**PROBLEM DETAILS**:
Start at the line below containing "at 0 K [eV]" and stop at the line containing "the gas-phase dissociative electron attachment e⁻ + Ga(CF3)". Repeat every line of that stretch exactly, and nothing outside it.

····················

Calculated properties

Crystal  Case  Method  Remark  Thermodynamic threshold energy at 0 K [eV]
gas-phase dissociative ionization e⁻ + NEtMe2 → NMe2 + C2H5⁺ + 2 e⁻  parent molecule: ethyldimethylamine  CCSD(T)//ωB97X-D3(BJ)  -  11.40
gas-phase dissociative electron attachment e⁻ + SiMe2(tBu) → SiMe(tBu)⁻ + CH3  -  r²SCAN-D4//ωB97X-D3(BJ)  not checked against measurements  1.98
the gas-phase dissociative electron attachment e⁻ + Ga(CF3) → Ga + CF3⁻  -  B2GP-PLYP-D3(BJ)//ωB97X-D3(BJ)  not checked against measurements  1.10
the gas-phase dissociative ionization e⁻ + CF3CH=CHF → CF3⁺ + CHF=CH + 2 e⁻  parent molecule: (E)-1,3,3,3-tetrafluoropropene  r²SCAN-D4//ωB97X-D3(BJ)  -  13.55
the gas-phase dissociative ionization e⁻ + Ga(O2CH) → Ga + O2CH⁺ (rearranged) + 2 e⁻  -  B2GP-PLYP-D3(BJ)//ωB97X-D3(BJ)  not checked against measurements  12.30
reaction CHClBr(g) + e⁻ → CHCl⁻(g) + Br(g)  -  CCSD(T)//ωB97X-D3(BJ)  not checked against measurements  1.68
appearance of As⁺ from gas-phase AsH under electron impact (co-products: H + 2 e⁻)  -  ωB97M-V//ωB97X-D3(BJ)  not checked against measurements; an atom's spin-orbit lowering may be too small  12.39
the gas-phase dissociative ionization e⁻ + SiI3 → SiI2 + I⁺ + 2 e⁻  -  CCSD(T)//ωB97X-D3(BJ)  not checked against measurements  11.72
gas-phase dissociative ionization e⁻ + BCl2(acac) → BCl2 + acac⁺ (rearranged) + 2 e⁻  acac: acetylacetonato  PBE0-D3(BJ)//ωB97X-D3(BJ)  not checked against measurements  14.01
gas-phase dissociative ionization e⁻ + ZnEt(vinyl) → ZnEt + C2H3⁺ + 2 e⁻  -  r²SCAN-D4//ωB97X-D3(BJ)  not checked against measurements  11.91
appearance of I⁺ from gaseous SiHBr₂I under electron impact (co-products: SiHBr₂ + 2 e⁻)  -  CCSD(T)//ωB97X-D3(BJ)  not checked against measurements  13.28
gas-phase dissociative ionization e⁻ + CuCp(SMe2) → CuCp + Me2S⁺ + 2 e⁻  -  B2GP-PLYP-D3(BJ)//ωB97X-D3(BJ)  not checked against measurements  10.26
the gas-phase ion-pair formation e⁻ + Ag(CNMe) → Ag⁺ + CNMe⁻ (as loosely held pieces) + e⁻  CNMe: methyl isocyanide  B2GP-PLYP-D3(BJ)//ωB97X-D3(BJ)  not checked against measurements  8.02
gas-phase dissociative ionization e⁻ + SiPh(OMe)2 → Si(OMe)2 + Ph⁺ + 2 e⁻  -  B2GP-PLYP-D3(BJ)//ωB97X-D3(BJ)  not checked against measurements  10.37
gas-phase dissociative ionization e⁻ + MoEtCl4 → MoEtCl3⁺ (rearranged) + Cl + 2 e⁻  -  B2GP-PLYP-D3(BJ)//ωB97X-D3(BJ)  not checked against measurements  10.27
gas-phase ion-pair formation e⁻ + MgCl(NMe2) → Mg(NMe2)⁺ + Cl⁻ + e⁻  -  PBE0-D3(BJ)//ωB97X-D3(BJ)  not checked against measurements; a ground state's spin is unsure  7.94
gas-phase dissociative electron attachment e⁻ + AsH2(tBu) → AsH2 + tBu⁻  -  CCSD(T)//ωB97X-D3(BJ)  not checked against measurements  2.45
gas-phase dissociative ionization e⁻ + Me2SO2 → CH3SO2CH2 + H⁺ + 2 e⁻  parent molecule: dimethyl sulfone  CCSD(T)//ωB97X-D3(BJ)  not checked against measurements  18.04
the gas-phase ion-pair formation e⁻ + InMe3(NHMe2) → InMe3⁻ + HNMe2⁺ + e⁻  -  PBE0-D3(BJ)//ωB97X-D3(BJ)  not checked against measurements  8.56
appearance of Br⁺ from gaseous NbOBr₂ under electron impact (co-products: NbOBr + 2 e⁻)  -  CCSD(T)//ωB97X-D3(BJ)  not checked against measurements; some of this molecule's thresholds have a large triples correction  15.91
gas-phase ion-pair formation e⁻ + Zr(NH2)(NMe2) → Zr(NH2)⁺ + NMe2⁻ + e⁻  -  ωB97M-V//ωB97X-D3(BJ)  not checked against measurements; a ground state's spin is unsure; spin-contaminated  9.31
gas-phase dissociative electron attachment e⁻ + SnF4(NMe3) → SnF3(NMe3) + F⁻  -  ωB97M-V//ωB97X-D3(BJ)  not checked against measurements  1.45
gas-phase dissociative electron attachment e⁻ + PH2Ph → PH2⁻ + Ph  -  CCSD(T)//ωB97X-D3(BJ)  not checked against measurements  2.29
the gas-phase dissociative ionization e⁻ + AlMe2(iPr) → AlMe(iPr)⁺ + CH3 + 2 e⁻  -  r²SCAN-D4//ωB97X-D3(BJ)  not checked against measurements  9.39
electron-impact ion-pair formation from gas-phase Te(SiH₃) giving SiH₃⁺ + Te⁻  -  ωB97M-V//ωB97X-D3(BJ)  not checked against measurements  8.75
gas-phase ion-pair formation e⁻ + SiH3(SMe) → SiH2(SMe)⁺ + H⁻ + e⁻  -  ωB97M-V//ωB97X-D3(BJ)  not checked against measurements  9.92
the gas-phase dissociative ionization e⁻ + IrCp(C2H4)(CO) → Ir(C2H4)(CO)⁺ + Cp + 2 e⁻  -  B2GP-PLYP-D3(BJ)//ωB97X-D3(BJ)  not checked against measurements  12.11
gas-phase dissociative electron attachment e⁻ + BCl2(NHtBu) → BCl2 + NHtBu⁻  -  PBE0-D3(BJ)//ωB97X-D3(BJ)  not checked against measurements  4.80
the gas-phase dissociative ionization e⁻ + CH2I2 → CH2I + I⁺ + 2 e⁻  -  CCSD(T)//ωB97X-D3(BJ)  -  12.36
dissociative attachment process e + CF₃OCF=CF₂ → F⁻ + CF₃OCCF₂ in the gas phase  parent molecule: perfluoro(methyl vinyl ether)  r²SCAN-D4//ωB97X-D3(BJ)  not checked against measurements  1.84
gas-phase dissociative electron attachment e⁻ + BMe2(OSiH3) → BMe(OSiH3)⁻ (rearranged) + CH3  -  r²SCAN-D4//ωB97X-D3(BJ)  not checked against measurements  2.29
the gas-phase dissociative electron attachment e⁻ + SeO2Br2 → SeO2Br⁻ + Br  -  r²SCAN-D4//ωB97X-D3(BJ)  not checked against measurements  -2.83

····················

**EXPECTED ANSWER**:
Crystal  Case  Method  Remark  Thermodynamic threshold energy at 0 K [eV]
gas-phase dissociative ionization e⁻ + NEtMe2 → NMe2 + C2H5⁺ + 2 e⁻  parent molecule: ethyldimethylamine  CCSD(T)//ωB97X-D3(BJ)  -  11.40
gas-phase dissociative electron attachment e⁻ + SiMe2(tBu) → SiMe(tBu)⁻ + CH3  -  r²SCAN-D4//ωB97X-D3(BJ)  not checked against measurements  1.98
the gas-phase dissociative electron attachment e⁻ + Ga(CF3) → Ga + CF3⁻  -  B2GP-PLYP-D3(BJ)//ωB97X-D3(BJ)  not checked against measurements  1.10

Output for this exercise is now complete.